▶ [Problem details]:
Every line below between the one holding "[PBE0-D3(BJ)] gas-phase reaction" and the one holding "ordered Hf0.5Zr0.5Si2 (space", inclusive, should be copied exactly, and no other line.

(Data entries)

==================================================

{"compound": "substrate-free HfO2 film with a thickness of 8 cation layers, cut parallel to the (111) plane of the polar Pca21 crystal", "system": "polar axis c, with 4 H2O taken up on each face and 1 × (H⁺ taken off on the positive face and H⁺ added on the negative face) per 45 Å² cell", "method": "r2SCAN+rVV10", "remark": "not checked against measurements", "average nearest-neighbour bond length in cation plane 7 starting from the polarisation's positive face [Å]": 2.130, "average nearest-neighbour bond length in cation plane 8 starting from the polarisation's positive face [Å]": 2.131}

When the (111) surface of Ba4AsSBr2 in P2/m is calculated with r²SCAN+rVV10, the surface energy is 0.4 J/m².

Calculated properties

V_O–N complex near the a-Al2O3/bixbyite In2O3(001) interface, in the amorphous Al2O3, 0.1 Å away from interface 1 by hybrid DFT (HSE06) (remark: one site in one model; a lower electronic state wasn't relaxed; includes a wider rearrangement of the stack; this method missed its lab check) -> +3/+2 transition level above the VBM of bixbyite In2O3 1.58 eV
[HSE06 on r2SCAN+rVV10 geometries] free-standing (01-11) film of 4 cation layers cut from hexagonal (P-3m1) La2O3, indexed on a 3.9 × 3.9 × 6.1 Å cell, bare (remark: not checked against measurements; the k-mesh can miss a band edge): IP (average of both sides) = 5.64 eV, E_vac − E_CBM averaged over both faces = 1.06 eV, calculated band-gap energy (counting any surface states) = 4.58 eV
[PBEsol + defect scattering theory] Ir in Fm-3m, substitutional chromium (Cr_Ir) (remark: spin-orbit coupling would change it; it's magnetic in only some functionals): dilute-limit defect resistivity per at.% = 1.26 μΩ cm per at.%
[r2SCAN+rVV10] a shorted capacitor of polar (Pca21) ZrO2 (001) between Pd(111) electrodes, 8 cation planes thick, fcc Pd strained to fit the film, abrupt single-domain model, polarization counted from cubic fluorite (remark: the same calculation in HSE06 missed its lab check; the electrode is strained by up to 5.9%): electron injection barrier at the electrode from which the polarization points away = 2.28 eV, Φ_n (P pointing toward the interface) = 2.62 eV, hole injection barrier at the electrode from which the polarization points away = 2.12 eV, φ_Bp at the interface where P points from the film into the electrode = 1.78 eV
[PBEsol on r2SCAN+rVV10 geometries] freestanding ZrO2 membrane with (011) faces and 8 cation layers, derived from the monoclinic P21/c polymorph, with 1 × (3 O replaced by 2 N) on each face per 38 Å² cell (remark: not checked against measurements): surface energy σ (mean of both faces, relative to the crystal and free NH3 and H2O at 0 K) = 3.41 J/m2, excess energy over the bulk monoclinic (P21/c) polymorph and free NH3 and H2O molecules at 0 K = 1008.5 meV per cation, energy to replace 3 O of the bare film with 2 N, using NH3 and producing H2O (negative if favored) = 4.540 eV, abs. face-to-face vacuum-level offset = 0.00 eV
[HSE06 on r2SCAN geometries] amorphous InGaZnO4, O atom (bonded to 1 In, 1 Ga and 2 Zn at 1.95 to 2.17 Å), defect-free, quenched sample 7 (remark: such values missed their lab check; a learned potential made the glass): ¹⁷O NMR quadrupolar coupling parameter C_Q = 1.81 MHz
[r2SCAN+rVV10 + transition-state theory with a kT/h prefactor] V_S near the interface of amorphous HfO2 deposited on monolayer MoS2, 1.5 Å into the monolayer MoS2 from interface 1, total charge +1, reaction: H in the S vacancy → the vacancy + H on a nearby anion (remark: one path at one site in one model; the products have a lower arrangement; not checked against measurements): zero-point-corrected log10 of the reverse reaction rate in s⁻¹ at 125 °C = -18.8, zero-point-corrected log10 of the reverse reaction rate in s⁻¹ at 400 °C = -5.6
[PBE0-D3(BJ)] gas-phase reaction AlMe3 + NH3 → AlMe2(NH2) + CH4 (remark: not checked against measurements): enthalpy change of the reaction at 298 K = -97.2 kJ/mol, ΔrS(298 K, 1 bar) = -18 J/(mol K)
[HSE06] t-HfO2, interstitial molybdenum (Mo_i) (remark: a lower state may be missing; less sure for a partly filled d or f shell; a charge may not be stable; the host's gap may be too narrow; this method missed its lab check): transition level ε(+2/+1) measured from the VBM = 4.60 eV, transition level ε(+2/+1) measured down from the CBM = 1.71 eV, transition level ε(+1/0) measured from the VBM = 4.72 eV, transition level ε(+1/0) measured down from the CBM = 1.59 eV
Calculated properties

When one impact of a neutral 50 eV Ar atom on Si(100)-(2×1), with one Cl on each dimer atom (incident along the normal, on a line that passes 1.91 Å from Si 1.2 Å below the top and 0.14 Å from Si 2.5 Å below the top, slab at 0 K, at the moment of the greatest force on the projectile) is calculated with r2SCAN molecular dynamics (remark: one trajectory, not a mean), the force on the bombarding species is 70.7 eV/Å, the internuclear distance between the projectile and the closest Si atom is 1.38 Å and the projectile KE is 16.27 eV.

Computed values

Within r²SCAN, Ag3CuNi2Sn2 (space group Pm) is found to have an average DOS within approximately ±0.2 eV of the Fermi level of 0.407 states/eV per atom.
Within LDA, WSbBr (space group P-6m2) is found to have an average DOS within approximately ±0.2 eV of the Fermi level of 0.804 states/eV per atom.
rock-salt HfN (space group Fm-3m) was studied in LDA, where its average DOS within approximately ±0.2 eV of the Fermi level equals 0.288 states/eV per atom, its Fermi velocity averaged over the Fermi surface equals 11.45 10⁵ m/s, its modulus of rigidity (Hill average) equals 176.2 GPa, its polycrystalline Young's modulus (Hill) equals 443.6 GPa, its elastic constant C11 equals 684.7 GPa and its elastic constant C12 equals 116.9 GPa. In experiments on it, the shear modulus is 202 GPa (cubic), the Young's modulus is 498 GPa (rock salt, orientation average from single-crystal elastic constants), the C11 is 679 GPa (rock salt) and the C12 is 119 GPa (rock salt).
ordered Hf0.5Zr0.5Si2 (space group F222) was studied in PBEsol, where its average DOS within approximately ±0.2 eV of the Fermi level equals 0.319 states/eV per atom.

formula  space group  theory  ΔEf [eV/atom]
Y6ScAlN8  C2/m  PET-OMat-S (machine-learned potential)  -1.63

==================================================

▶ [Expected output]:
[PBE0-D3(BJ)] gas-phase reaction AlMe3 + NH3 → AlMe2(NH2) + CH4 (remark: not checked against measurements): enthalpy change of the reaction at 298 K = -97.2 kJ/mol, ΔrS(298 K, 1 bar) = -18 J/(mol K)
[HSE06] t-HfO2, interstitial molybdenum (Mo_i) (remark: a lower state may be missing; less sure for a partly filled d or f shell; a charge may not be stable; the host's gap may be too narrow; this method missed its lab check): transition level ε(+2/+1) measured from the VBM = 4.60 eV, transition level ε(+2/+1) measured down from the CBM = 1.71 eV, transition level ε(+1/0) measured from the VBM = 4.72 eV, transition level ε(+1/0) measured down from the CBM = 1.59 eV
Calculated properties

When one impact of a neutral 50 eV Ar atom on Si(100)-(2×1), with one Cl on each dimer atom (incident along the normal, on a line that passes 1.91 Å from Si 1.2 Å below the top and 0.14 Å from Si 2.5 Å below the top, slab at 0 K, at the moment of the greatest force on the projectile) is calculated with r2SCAN molecular dynamics (remark: one trajectory, not a mean), the force on the bombarding species is 70.7 eV/Å, the internuclear distance between the projectile and the closest Si atom is 1.38 Å and the projectile KE is 16.27 eV.

Computed values

Within r²SCAN, Ag3CuNi2Sn2 (space group Pm) is found to have an average DOS within approximately ±0.2 eV of the Fermi level of 0.407 states/eV per atom.
Within LDA, WSbBr (space group P-6m2) is found to have an average DOS within approximately ±0.2 eV of the Fermi level of 0.804 states/eV per atom.
rock-salt HfN (space group Fm-3m) was studied in LDA, where its average DOS within approximately ±0.2 eV of the Fermi level equals 0.288 states/eV per atom, its Fermi velocity averaged over the Fermi surface equals 11.45 10⁵ m/s, its modulus of rigidity (Hill average) equals 176.2 GPa, its polycrystalline Young's modulus (Hill) equals 443.6 GPa, its elastic constant C11 equals 684.7 GPa and its elastic constant C12 equals 116.9 GPa. In experiments on it, the shear modulus is 202 GPa (cubic), the Young's modulus is 498 GPa (rock salt, orientation average from single-crystal elastic constants), the C11 is 679 GPa (rock salt) and the C12 is 119 GPa (rock salt).
ordered Hf0.5Zr0.5Si2 (space group F222) was studied in PBEsol, where its average DOS within approximately ±0.2 eV of the Fermi level equals 0.319 states/eV per atom.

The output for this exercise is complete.